## TASK DETAILS
From the records below, copy every line that contains the word "interfacial".

## SOURCE MATERIAL
{"compound": "orthorhombic Li2PO2N", "space_group": "No. 36", "system": "hole carriers", "method": "r²SCAN + spin-orbit coupling", "remark": "The holes are so heavy that they may hop rather than move in bands, which the calculation assumes", "Seebeck coefficient at 600 K (doping 1e+18 per cm³) [μV/K]": 891, "Seebeck coefficient at 600 K (doping 1e+19 per cm³) [μV/K]": 693, "Seebeck coefficient at 600 K (doping 1e+20 per cm³) [μV/K]": 494, "Seebeck coefficient at 600 K (doping 1e+21 per cm³) [μV/K]": 297}
{"compound": "trigonal Sn2Mg2CaSr", "space_group": "No. 156", "system": "hole carriers", "method": "HSE06 + spin-orbit coupling", "Seebeck coefficient at 600 K (doping 1e+18 per cm³) [μV/K]": -41, "Seebeck coefficient at 600 K (doping 1e+19 per cm³) [μV/K]": -40, "Seebeck coefficient at 600 K (doping 1e+20 per cm³) [μV/K]": -31, "Seebeck coefficient at 600 K (doping 1e+21 per cm³) [μV/K]": 37}
{"compound": "AgHg2GaS4", "space_group": "I-42m", "system": "holes", "method": "HSE06 + spin-orbit coupling", "Seebeck coefficient at 600 K (doping 1e+18 per cm³) [μV/K]": 704, "Seebeck coefficient at 600 K (doping 1e+19 per cm³) [μV/K]": 506, "Seebeck coefficient at 600 K (doping 1e+20 per cm³) [μV/K]": 312, "Seebeck coefficient at 600 K (doping 1e+21 per cm³) [μV/K]": 142}
{"compound": "K2SO3", "space_group": "P-3m1", "system": "electrons", "method": "r²SCAN + spin-orbit coupling", "Seebeck coefficient at 600 K (doping 1e+18 per cm³) [μV/K]": -753, "Seebeck coefficient at 600 K (doping 1e+19 per cm³) [μV/K]": -555, "Seebeck coefficient at 600 K (doping 1e+20 per cm³) [μV/K]": -358, "Seebeck coefficient at 600 K (doping 1e+21 per cm³) [μV/K]": -170}
{"compound": "tetragonal Zn2OS", "space_group": "No. 122", "system": "n-type conduction", "method": "r²SCAN + spin-orbit coupling", "Seebeck coefficient at 600 K (doping 1e+18 per cm³) [μV/K]": -371, "Seebeck coefficient at 600 K (doping 1e+19 per cm³) [μV/K]": -185, "Seebeck coefficient at 600 K (doping 1e+20 per cm³) [μV/K]": -59}
{"compound": "monoclinic rhodium monosilicide (RhSi)", "space_group": "No. 14", "system": "hole carriers", "method": "r²SCAN + spin-orbit coupling", "remark": "The undoped crystal's own electrons and holes change the coefficient by 10 μV/K or more up to 10²⁰ per cm³ at 300 K, up to 10²¹ at 600 K and up to 10²¹ at 900 K, and the second set's often at heavier doping and lower temperature too. Those values, of which some even have their sign reversed, hang on the overlap, and on giving electrons and holes the same relaxation time. HSE06 gives these bands no gap", "Seebeck coefficient at 600 K (doping 1e+18 per cm³) [μV/K]": -14, "Seebeck coefficient at 600 K (doping 1e+19 per cm³) [μV/K]": -14, "Seebeck coefficient at 600 K (doping 1e+20 per cm³) [μV/K]": -8, "Seebeck coefficient at 600 K (doping 1e+21 per cm³) [μV/K]": 30}
{"compound": "orthorhombic zinc tantalate (ZnTa2O6)", "space_group": "No. 60", "system": "n-type conduction", "method": "HSE06 + spin-orbit coupling", "Seebeck coefficient at 600 K (doping 1e+18 per cm³) [μV/K]": -694, "Seebeck coefficient at 600 K (doping 1e+19 per cm³) [μV/K]": -496, "Seebeck coefficient at 600 K (doping 1e+20 per cm³) [μV/K]": -300, "Seebeck coefficient at 600 K (doping 1e+21 per cm³) [μV/K]": -126}
{"compound": "monoclinic gallium monotelluride", "system": "n-type conduction", "method": "r²SCAN + spin-orbit coupling", "Seebeck coefficient at 600 K (doping 1e+18 per cm³) [μV/K]": -583, "Seebeck coefficient at 600 K (doping 1e+19 per cm³) [μV/K]": -387, "Seebeck coefficient at 600 K (doping 1e+20 per cm³) [μV/K]": -206, "Seebeck coefficient at 600 K (doping 1e+21 per cm³) [μV/K]": -88}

DFT results

According to WC, V2TiN in P4/nmm has a computed bandgap of 0.00 eV.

DFT results

DD-RSH-CAM gives monoclinic Ba2CPNBr2 (Cm, monoclinic) a calculated electronic band gap of 4.66 eV.
HSE06 gives scheelite-type barium molybdate (I4_1/a, tetragonal) a calculated electronic band gap of 5.52 eV. In experiments on BaMoO4 (I41/a), the optical gap is 4.47 eV (scheelite, powder, ball-milled 30 min at 850 rpm, crystallite size 27 nm, UV-Vis absorption).
PBEsol predicts that LaSc3P4 (Cmmm) has a calculated electronic band gap of 0.00 eV.
GLLB-SC predicts that orthorhombic SiS2 (Ibam) has a calculated electronic band gap of 5.12 eV.
HSE06 gives Y2PdAl (Amm2) a calculated electronic band gap of 0.00 eV.
r2SCAN predicts that orthorhombic Mg3ZnS2Te2 (Pmm2, orthorhombic) has a calculated electronic band gap of 1.90 eV.
M05-2X predicts that trigonal MgCdTe2 (P-3m1, trigonal) (superlattice, 1/1 stacking) has a calculated electronic band gap of 3.06 eV.
M08-SO gives tetragonal SrCdBiH (P4/nmm, tetragonal) a calculated electronic band gap of 2.81 eV.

Simulation summary

Q: What does r2SCAN+rVV10 with HSE06 band edges give for I-42m Cu2ZnGeSe4(101) on R-3 MgPSe3(0001)?
A: The valence band offset E$_{v}$(Cu$_{2}$ZnGeSe$_{4}$) − E$_{v}$(MgPSe$_{3}$) is 0.94 eV and the conduction band offset E$_{c}$(Cu$_{2}$ZnGeSe$_{4}$) − E$_{c}$(MgPSe$_{3}$) is -1.26 eV.

Task: estimate the r2SCAN+rVV10 result for tetragonal ZrSiSe(001) on top of tetragonal CdZnTe$_{2}$(100) [zincblende (110)] (remark: this method failed a lab check: work of separation).
Answer: work of separation W$_{sep}$ 0.24 J/m²

Task: estimate the r2SCAN+rVV10 result for hexagonal WS$_{2}$(0001) on top of rhombohedral AlF$_{3}$(0001).
Answer: work of separation W$_{sep}$ 0.18 J/m², closest atomic contact across the interface 3.00 Å and interfacial dipole shift -0.01 eV

Task: estimate the HSE06+SOC result for GaAs0.625P0.375/In0.75Al0.25P on GaAs(001).
Answer: conduction band offset E$_{c}$(In$_{0.75}$Al$_{0.25}$P) − E$_{c}$(GaAs$_{0.625}$P$_{0.375}$) 0.007 eV, valence band offset E$_{v}$(GaAs$_{0.625}$P$_{0.375}$) − E$_{v}$(In$_{0.75}$Al$_{0.25}$P) 0.390 eV, theoretical E$_{g}$(GaAs$_{0.625}$P$_{0.375}$) 1.605 eV and theoretical E$_{g}$(In$_{0.75}$Al$_{0.25}$P) 2.002 eV

Q: What does DFT-r2SCAN give for the LuTa/Al$_{2}$O$_{3}$ interface (remark: a learned potential made the glass; this method failed a lab check: effective work function on HfO₂)?
A: The effective work function (EWF) is 3.565 eV.

Q: What does r2SCAN+rVV10 give for tetragonal BaSrTi$_{2}$O$_{6}$(110) [perovskite (100)] on top of orthorhombic K$_{2}$PtS$_{2}$(011)?
A: The work of separation W$_{sep}$ is 0.60 J/m², the closest atomic contact across the interface is 2.72 Å and the interfacial dipole shift is 1.16 eV.

Q: What does DFT-r2SCAN give for amorphous Tb0.7Zr0.3O1.65 on GaAs (remark: a learned potential made the glass; this method failed its lab check)?
A: The dielectric film density is 7.139 g/cm³ and the optical permittivity of the dielectric is 4.028.

Q: What does r2SCAN+rVV10 give for rock-salt HoAs(100) on top of cubic BAs(110) (remark: this method failed a lab check: work of separation)?
A: The work of separation W$_{sep}$ is 0.54 J/m².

## RESULT OF THE TASK
Answer: work of separation W$_{sep}$ 0.18 J/m², closest atomic contact across the interface 3.00 Å and interfacial dipole shift -0.01 eV
A: The work of separation W$_{sep}$ is 0.60 J/m², the closest atomic contact across the interface is 2.72 Å and the interfacial dipole shift is 1.16 eV.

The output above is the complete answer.